▶ [What the task asks] Somewhere below, one line contains "## Zr2Be2SiB (space group P-62m)" and a later line contains "Calculations on the". Output those two lines and everything between them exactly, and nothing else.

▶ [Exercise data]
## CoSi(BO3)2 (space group R-3, No. 148)
r2SCAN+U results
theoretical density: 4.12 g/cm3
energy relative to competing phases: 75 meV/atom

## MgAl2SiO6 (space group Cmcm, No. 63)
r2SCAN meta-GGA results
formation energy: -3.14 eV per atom

## GdO2 (space group C2/m, No. 12)
HSE06 hybrid DFT results
V/N: 13.5 A^3/atom

## Mn4NiIr2Ga(112) (space group I-4m2, No. 119)
r2SCAN meta-GGA results
WF: 4.30 eV

## Ti3NbP5 (space group P21/m, No. 11)
r2SCAN+rVV10 results
V/N: 15.7 A^3/atom

## SrPdBi2 (space group I4/mmm), no spin
r2SCAN meta-GGA results
theoretical density: 8.84 g/cm3
cohesive energy per atom: 3.27 eV per atom
density of states at the Fermi energy: 0.291 per eV per atom

## Ti2Co3RhIn2 (space group P4/nmm, No. 129), double counting: fixed, bands: r2scan, kelvin: 600
r2SCAN+DMFT at 600 K with a fixed double counting, paramagnetic results
DMFT spectral gap in the paramagnetic state: 0.0 eV
largest long-lived local moment along one axis in paramagnetic DMFT: 0.45 μ_B
largest equal-time local moment ⟨m_z²⟩^(1/2) from dynamical mean-field theory (DMFT): 1.56 μ_B

## CrWF7 (space group C2/c)
r2SCAN+U+rVV10 results
maximum local moment m_max: 2.39 μ_B
saturation magnetization: 0.00 T
E(lowest non-FM order) − E(FM): -5 meV per magnetic atom

## KVTe2 (space group Cmcm)
r2SCAN meta-GGA results
formation energy: -0.83 eV per atom

## Mg11V5O16 (space group Pm, No. 6)
r2SCAN+U results
spin-spiral energy gain over the lowest collinear state: 5.7 meV per magnetic atom
spin rotation per unit length along the spiral propagation direction: 422 ° per nm
spin-spiral period: 9 angstrom
angular deviation δθ from collinearity for the nearest twisted spin pair in the magnetic spiral: 83 deg

## Zr2Be2SiB (space group P-62m)
r2SCAN meta-GGA results
calculated energy band gap: 0.00 eV

## BaHgSnTe4(121) (space group I222, No. 23)
r2SCAN+rVV10 results
surface formation energy: 0.37 J/m^2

Calculated properties

With transition-state theory on HSE06-D3(BJ)//r2SCAN+rVV10, we obtain for the etch step (*O)3SiF + Cl(g) → (*O)2SiClF + *O• (Cl• breaking the Si-O back bond, from the Si side) on (101)-oriented SiO2 in the alpha-cristobalite phase with 4.9 surface F atoms per nm² (in-plane cell area of 1.63 nm²) (remark: this method missed its lab check on barriers; a lower path may exist; semilocal DFT tends to lower or remove radicals' barriers; without the halogen atom's spin-orbit coupling) a log base 10 of the number of barrier crossings per second per open site from the gas at 25 °C and 1 Torr of -19.5, a log base 10 of the number of barrier crossings per second per open site from the gas at 250 °C and 1 Torr of -9.2 and a log base 10 of the number of barrier crossings per second per open site from the gas at 600 °C and 1 Torr of -3.7.
Calculations on the reaction Cl* + H* → HCl(g) (recombinative desorption) at the two atoms of one dimer (Ge-Cl and Sn-H) on otherwise clean Ge(001)-2×1 (2.56 nm² cell) with transition-state theory on rev-vdW-DF2//r2SCAN+rVV10 (remark: r2SCAN+rVV10 missed its lab check on barriers; the products lie above the transition state) yield a log10 of the rate coefficient for crossing the barrier, in s⁻¹, at 300 °C of 2.7, a log10 of the rate coefficient for crossing the barrier, in s⁻¹, at 400 °C of 4.3 and a log10 of the rate coefficient for crossing the barrier, in s⁻¹, at 500 °C of 5.4.
With DD-r2SCAN, we obtain for the point defect Ag_{Ti} in rutile (TiO2) (total magnetic moment 1 μB for q = -2 and 0 μB for q = -3) (remark: depends on the cell's size; such values missed their lab check) a vertical transition energy for radiative electron capture, initial charge state -2 of 0.81 eV and a Franck-Condon photoionization energy for electron release from charge -3 of 2.36 eV.
Calculations on an ordered monolayer of the amine C6H7N (R-NH2 → RNH2*, R = phenyl) on bare (111)-oriented copper surface (surface density 4.55 molecules per nm², 2 in each cell) with rev-vdW-DF2 (remark: not checked against measurements; not every molecule is bonded to the surface) yield an average reaction energy per adsorbate (uncoated surface and gas as reference, negative = favourable) of -0.84 eV and an areal reaction energy ΔE/A (uncoated surface and gas as reference, ΔE < 0 favorable) of -3.8 eV/nm².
Simulation summary

monoclinic CdMg2CuO4 [Pm] by PET-OMat-S (machine-learned potential) => V/N 13.2 Å³ per atom
orthorhombic Ca2Mg2OF6 [Pmmn], +1% biaxial strain in the (001) plane by HSE06@PBE => calculated Eg^dir 6.407 eV
InBSb2 [P3m1] by DFT-PBEsol => crystal density 6.070 g/cc, ⟨dNN⟩ 2.425 Å, unit-cell edge length a 4.041 Å, unit-cell parameter c 7.140 Å, average first-shell bond length around the Sb site 2.388 Å
tetragonal SZO, -1.6% uniaxial strain along [001] by MACE-MPA-0 (machine-learned potential) => E_strained − E_unstrained 3.441 meV atom⁻¹, uniaxial tensile stress (negative in compression) -4.866 GPa
orthorhombic ordered In0.5Al0.5Sb [Amm2] by r2SCAN+D4 => near-Fermi-level density of states (DOS, window half-width ≈ 0.2 eV) 0.421 states/eV per atom
FeCoPtNi [Pmmm] by DFT (LDA) => V/N 11.6 Å³ per atom
2H-silicon, +1.2% uniaxial strain along [1-100] by DFT-PBEsol => E_strained − E_unstrained 1.447 meV atom⁻¹, uniaxial tensile stress (negative in compression) 1.977 GPa
MoSeTe, atomically thin sheet, +1.2% biaxial strain in its plane by Stillinger-Weber (force field) (remark: without LO-TO splitting) => highest optical phonon frequency at Γ 379 cm^-1
CuGaSe2 [P63/mmc], -1.5% biaxial strain in the (0001) plane by DFT-PBEsol => perpendicular strain ε⊥ along the (0001) normal 0.522 %
trigonal ordered In0.75Ga0.25Se0.625S0.375 [P3m1], -1.5% uniaxial strain along [1-100] by DFT (LDA) => calculated Eg^dir 0.336 eV
trigonal Cd5ZnTe6 [P3m1], +2.25% biaxial strain in the (11-20) plane by DFT (LDA) => calculated energy band gap 0.41 eV
orthorhombic CaVO2Se [Amm2] by CHGNet 0.3.0 (machine-learned potential) => softest optical mode frequency at q = 0 (negative if unstable) -330.6 cm^-1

DFT results

compound, symmetry, case, theory, result
Nb2TiRe, P2/m, +1.2% biaxial strain in the (001) plane, PET-OMAD-S (machine-learned potential), lowest q = 0 optical phonon frequency ν_opt (minus sign if imaginary) 139.6 1/cm
TaO2, -, sheet, GGA-PBE, mean density of states in a window of roughly ±0.2 eV centred on EF 0.907 states/eV per atom
rhombohedral ordered Mg0.5Zn0.5GeO3, R3, -, SevenNet-0+D3(BJ) (machine-learned potential), formation enthalpy -1.97 eV atom⁻¹
monoclinic In5BP6, Cm, -, GGA-PBEsol, formation enthalpy -0.13 eV atom⁻¹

DFT results

HISS predicts that Cs2PbSe2O8 (space group R-3m) has a theoretical band gap of 5.96 eV.
OFR2 predicts that cubic spinel zinc gallate (-1% uniaxial strain parallel to [111]) has a theoretical band gap of 2.59 eV.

DFT (r2SCAN) gives a neutral Al vacancy (site 2 of 2) in Ga4Al2PAs5 in Pm (24-atom cell) a net spin magnetic moment per cell of 1.08 μB and a highest spin magnetic moment among all atomic sites of 0.189 μB.

DFT (r2SCAN) predicts that a (100) slab of Ni2CuAl in I-4m2, #119 (3.6 Å slab) has an electron work function of 4.5 eV.

DFT (r2SCAN) predicts that neutral V_{Cu} (next to 4 Co, 6 Cu and 2 Ni) in Co3NiCu4 in Amm2, #38 (32-atom supercell) has a density of states N(E) averaged over approximately EF ± 0.4 eV of 0.720 states/eV per atom, a spin polarization P close to the Fermi level of -61.77 %, a net spin magnetic moment per cell of 25.2 μB and a highest spin magnetic moment among all atomic sites of 2.006 μB.

HSE06+D3(BJ) predicts that neutral V_{Li} in tetragonal antiperovskite Li2HOCl (40-atom supercell) (remark: doubtful: the result may have an error that comes from the set-up or the analysis) has a highest spin magnetic moment among all atomic sites of 0.155 μB.

rVV10 predicts that ordered SnSe1.5Te0.5 in Pm, #6 (remark: doubtful: it relaxed to a cell whose proportions differ from the given one's by over 8%) has an atomic volume of 28 Å³ per atom.

HSE12 predicts that a (101) slab of MgIn2Se4 in I-42m, #121 (15.5 Å slab) has an electron affinity χ of 4.5 eV.

r2SCAN0 predicts that Nb_{Zn} in ZnSiO3 in Ibam, #72 (x_Nb = 25%) has a computed largest spacing between adjacent energy levels near the Fermi level of 3.857 eV, a computed E_LUMO − E_HOMO of 1.681 eV and a net spin magnetic moment per cell of 3 μB.

DFT (r2SCAN) gives Ca4PAsBr2 in P2/m a lattice parameter along the a axis of 7.403 Å, a b-axis lattice constant of 4.273 Å and a cell length c of 7.455 Å.

hybrid DFT (HSE06) gives a (100) slab of CoCrAs2 in Pmn21, #31 (6.9 Å slab) a magnetic moment of 1.0 μB per atom.

r2SCAN+D3(BJ) gives B_{N} (site 2 of 2) in AgC4N3 in Ima2, #46 (x_B = 5.56%) (remark: doubtful) a b-axis lattice constant of 10.35 Å and a relative change in mean atomic volume of 2.193 %.

DFT (r2SCAN) gives a (11-20) slab of MgCdZnSe3 in P3m1, #156 (10.4 Å slab) an electron affinity χ of 3.8 eV.

HISS gives the (100) surface of YFe4As2 in P42/mnm (3.6 Å film) (remark: doubtful) an electron work function of 4.3 eV.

DFT results

Compound, Space group, Method, Result
Hf2AlSi2(110) surface, "Immm, orthorhombic", r²SCAN, surface energy 1.49 J/m²
CsPbBr3, "Pnma, orthorhombic", HSE06+D3, net magnetic moment 0.00 μB per atom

▶ [Answer to the problem]
## Zr2Be2SiB (space group P-62m)
r2SCAN meta-GGA results
calculated energy band gap: 0.00 eV

## BaHgSnTe4(121) (space group I222, No. 23)
r2SCAN+rVV10 results
surface formation energy: 0.37 J/m^2

Calculated properties

With transition-state theory on HSE06-D3(BJ)//r2SCAN+rVV10, we obtain for the etch step (*O)3SiF + Cl(g) → (*O)2SiClF + *O• (Cl• breaking the Si-O back bond, from the Si side) on (101)-oriented SiO2 in the alpha-cristobalite phase with 4.9 surface F atoms per nm² (in-plane cell area of 1.63 nm²) (remark: this method missed its lab check on barriers; a lower path may exist; semilocal DFT tends to lower or remove radicals' barriers; without the halogen atom's spin-orbit coupling) a log base 10 of the number of barrier crossings per second per open site from the gas at 25 °C and 1 Torr of -19.5, a log base 10 of the number of barrier crossings per second per open site from the gas at 250 °C and 1 Torr of -9.2 and a log base 10 of the number of barrier crossings per second per open site from the gas at 600 °C and 1 Torr of -3.7.
Calculations on the reaction Cl* + H* → HCl(g) (recombinative desorption) at the two atoms of one dimer (Ge-Cl and Sn-H) on otherwise clean Ge(001)-2×1 (2.56 nm² cell) with transition-state theory on rev-vdW-DF2//r2SCAN+rVV10 (remark: r2SCAN+rVV10 missed its lab check on barriers; the products lie above the transition state) yield a log10 of the rate coefficient for crossing the barrier, in s⁻¹, at 300 °C of 2.7, a log10 of the rate coefficient for crossing the barrier, in s⁻¹, at 400 °C of 4.3 and a log10 of the rate coefficient for crossing the barrier, in s⁻¹, at 500 °C of 5.4.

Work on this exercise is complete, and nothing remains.